### What to produce:
Set down all of the data that follows, keeping every character.

#####

Simulation summary

When the S-O pair (S$_{\mathrm{Si}}$–O$_{\mathrm{i}}$) in diamond cubic Si in Fd-3m (charge 0, atom: S with 3 Si at 2.20 to 2.65 Å and 1 O at 2.65 Å, part of the defect) is calculated with HSE06 ΔSCF on r2SCAN geometries (remark: such values missed their lab check, which had only other elements; one k-point can split like atoms by about 0.3 eV; less sure, as charge may have moved towards the hole), the S 2p core-level shift with respect to S_Si in the 0 charge state is -0.87 eV.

- amorphous In-Ga-Zn oxide (In:Ga:Zn = 4:1:1), O atom (bonded to 3 In and 1 Ga; 2.52 Å from the defect) at an O vacancy holding one H (charge -1; as H on metal; the missing O was bonded to 2 In and 2 Ga; nearest metals Ga at 1.8 Å, Ga at 2.2 Å, In at 2.3 Å, In at 2.3 Å and Ga at 3.4 Å): r2SCAN (remark: such values missed their lab check; a learned potential made the glass; the structure isn't a minimum in HSE06; it may ionize in a larger cell; metals trap two of the electrons, and in HSE06 such forms are almost never as stable as charge +1) oxygen-17 quadrupolar coupling C_Q 2.52 MHz, asymmetry ηQ of the quadrupole coupling tensor 0.43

First-principles data

compound  system  theory  remark  Hirshfeld spin moment of Sc [μB]  total magnetization [μB]
single Sc atom on free-standing graphene with an O-doped divacancy (4 rim C atoms replaced by O)  at the global minimum of the potential energy surface  r2SCAN+rVV10  the spin state depends on the k-mesh  0.00  0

Computed values

Compound; Space group; Method; Enthalpy of formation [eV per atom]
Ho2NiAs2; P63/mmc; DFT-r2SCAN; -1.42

DFT results

According to hybrid DFT (HSE06), a germanium-for-gallium substitution (site 2 of 2) in AlGa₃P₄ in I-42m, tetragonal (substitution level 1/15) has a calculated largest eigenvalue gap in the neighborhood of the Fermi level of 2.146 eV and a calculated electronic gap between occupied and empty levels of 0.000 eV.
According to DFT (r2SCAN), TiNbC in R-3m has an average DOS within approximately ±0.4 eV of the Fermi level of 0.628 states/eV per atom.
According to OFR2, an Ir₅Rh₄(001) slab in I4/mmm, tetragonal (5.7 Å thick film) has a work function φ of 5.1 eV.
At the DFT (PBEsol) level, an Ir₂Rh(0001) slab in P-3m1, trigonal (6.6 Å thick film) shows an average DOS within approximately ±0.2 eV of the Fermi level of 1.454 states/eV per atom.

DFT results

r²SCAN+rVV10 gives Ba2ThS4 (Pbam) a conduction-band effective mass of 0.73 m_e. r²SCAN+rVV10 gives AgZnInTe3 (Cm) a conduction-band effective mass of 0.09 m_e. r²SCAN+rVV10 predicts that C4H20B20Te4 (P-1) has a conduction-band effective mass of 1.80 m_e. r²SCAN+U gives Ba3Mn2IrO9 (R-3m) a conduction-band effective mass of 4.40 m_e. r²SCAN+rVV10 predicts that Sb2S3 (C2/m) has a conduction-band effective mass of 0.49 m_e. r²SCAN+rVV10 gives Rb3Ti3P7S25 (P6_3) a conduction-band effective mass of 5.90 m_e. r2SCAN gives Ca2Al3O6F (P-1) a conduction-band effective mass of 0.47 m_e. r²SCAN+rVV10 predicts that Al2Te2BrCl (Cm) has a conduction-band effective mass of 0.36 m_e. r2SCAN predicts that RbAgSeO4 (P6_3) has a conduction-band effective mass of 0.49 m_e. r2SCAN predicts that Mg4ZnO5 (C2/m) has a conduction-band effective mass of 0.36 m_e. r2SCAN predicts that SrNb(BO3)2 (P-1) has a conduction-band effective mass of 4.00 m_e. r2SCAN predicts that Ba2Ta2TeO10 (Pbca) has a conduction-band effective mass of 1.40 m_e. r²SCAN+rVV10 gives K2TlPaTe4 (P2/m) a conduction-band effective mass of 10.00 m_e. r²SCAN+rVV10 predicts that SeS2 (C2) has a conduction-band effective mass of 0.44 m_e. r2SCAN gives PbHg2CdF8 (I-4m2) a conduction-band effective mass of 1.90 m_e. r²SCAN+rVV10 gives BaIn2Br6 (R3) a conduction-band effective mass of 0.63 m_e.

#####

### Response for this exercise:
Simulation summary

When the S-O pair (S$_{\mathrm{Si}}$–O$_{\mathrm{i}}$) in diamond cubic Si in Fd-3m (charge 0, atom: S with 3 Si at 2.20 to 2.65 Å and 1 O at 2.65 Å, part of the defect) is calculated with HSE06 ΔSCF on r2SCAN geometries (remark: such values missed their lab check, which had only other elements; one k-point can split like atoms by about 0.3 eV; less sure, as charge may have moved towards the hole), the S 2p core-level shift with respect to S_Si in the 0 charge state is -0.87 eV.

- amorphous In-Ga-Zn oxide (In:Ga:Zn = 4:1:1), O atom (bonded to 3 In and 1 Ga; 2.52 Å from the defect) at an O vacancy holding one H (charge -1; as H on metal; the missing O was bonded to 2 In and 2 Ga; nearest metals Ga at 1.8 Å, Ga at 2.2 Å, In at 2.3 Å, In at 2.3 Å and Ga at 3.4 Å): r2SCAN (remark: such values missed their lab check; a learned potential made the glass; the structure isn't a minimum in HSE06; it may ionize in a larger cell; metals trap two of the electrons, and in HSE06 such forms are almost never as stable as charge +1) oxygen-17 quadrupolar coupling C_Q 2.52 MHz, asymmetry ηQ of the quadrupole coupling tensor 0.43

First-principles data

compound  system  theory  remark  Hirshfeld spin moment of Sc [μB]  total magnetization [μB]
single Sc atom on free-standing graphene with an O-doped divacancy (4 rim C atoms replaced by O)  at the global minimum of the potential energy surface  r2SCAN+rVV10  the spin state depends on the k-mesh  0.00  0

Computed values

Compound; Space group; Method; Enthalpy of formation [eV per atom]
Ho2NiAs2; P63/mmc; DFT-r2SCAN; -1.42

DFT results

According to hybrid DFT (HSE06), a germanium-for-gallium substitution (site 2 of 2) in AlGa₃P₄ in I-42m, tetragonal (substitution level 1/15) has a calculated largest eigenvalue gap in the neighborhood of the Fermi level of 2.146 eV and a calculated electronic gap between occupied and empty levels of 0.000 eV.
According to DFT (r2SCAN), TiNbC in R-3m has an average DOS within approximately ±0.4 eV of the Fermi level of 0.628 states/eV per atom.
According to OFR2, an Ir₅Rh₄(001) slab in I4/mmm, tetragonal (5.7 Å thick film) has a work function φ of 5.1 eV.
At the DFT (PBEsol) level, an Ir₂Rh(0001) slab in P-3m1, trigonal (6.6 Å thick film) shows an average DOS within approximately ±0.2 eV of the Fermi level of 1.454 states/eV per atom.

DFT results

r²SCAN+rVV10 gives Ba2ThS4 (Pbam) a conduction-band effective mass of 0.73 m_e. r²SCAN+rVV10 gives AgZnInTe3 (Cm) a conduction-band effective mass of 0.09 m_e. r²SCAN+rVV10 predicts that C4H20B20Te4 (P-1) has a conduction-band effective mass of 1.80 m_e. r²SCAN+U gives Ba3Mn2IrO9 (R-3m) a conduction-band effective mass of 4.40 m_e. r²SCAN+rVV10 predicts that Sb2S3 (C2/m) has a conduction-band effective mass of 0.49 m_e. r²SCAN+rVV10 gives Rb3Ti3P7S25 (P6_3) a conduction-band effective mass of 5.90 m_e. r2SCAN gives Ca2Al3O6F (P-1) a conduction-band effective mass of 0.47 m_e. r²SCAN+rVV10 predicts that Al2Te2BrCl (Cm) has a conduction-band effective mass of 0.36 m_e. r2SCAN predicts that RbAgSeO4 (P6_3) has a conduction-band effective mass of 0.49 m_e. r2SCAN predicts that Mg4ZnO5 (C2/m) has a conduction-band effective mass of 0.36 m_e. r2SCAN predicts that SrNb(BO3)2 (P-1) has a conduction-band effective mass of 4.00 m_e. r2SCAN predicts that Ba2Ta2TeO10 (Pbca) has a conduction-band effective mass of 1.40 m_e. r²SCAN+rVV10 gives K2TlPaTe4 (P2/m) a conduction-band effective mass of 10.00 m_e. r²SCAN+rVV10 predicts that SeS2 (C2) has a conduction-band effective mass of 0.44 m_e. r2SCAN gives PbHg2CdF8 (I-4m2) a conduction-band effective mass of 1.90 m_e. r²SCAN+rVV10 gives BaIn2Br6 (R3) a conduction-band effective mass of 0.63 m_e.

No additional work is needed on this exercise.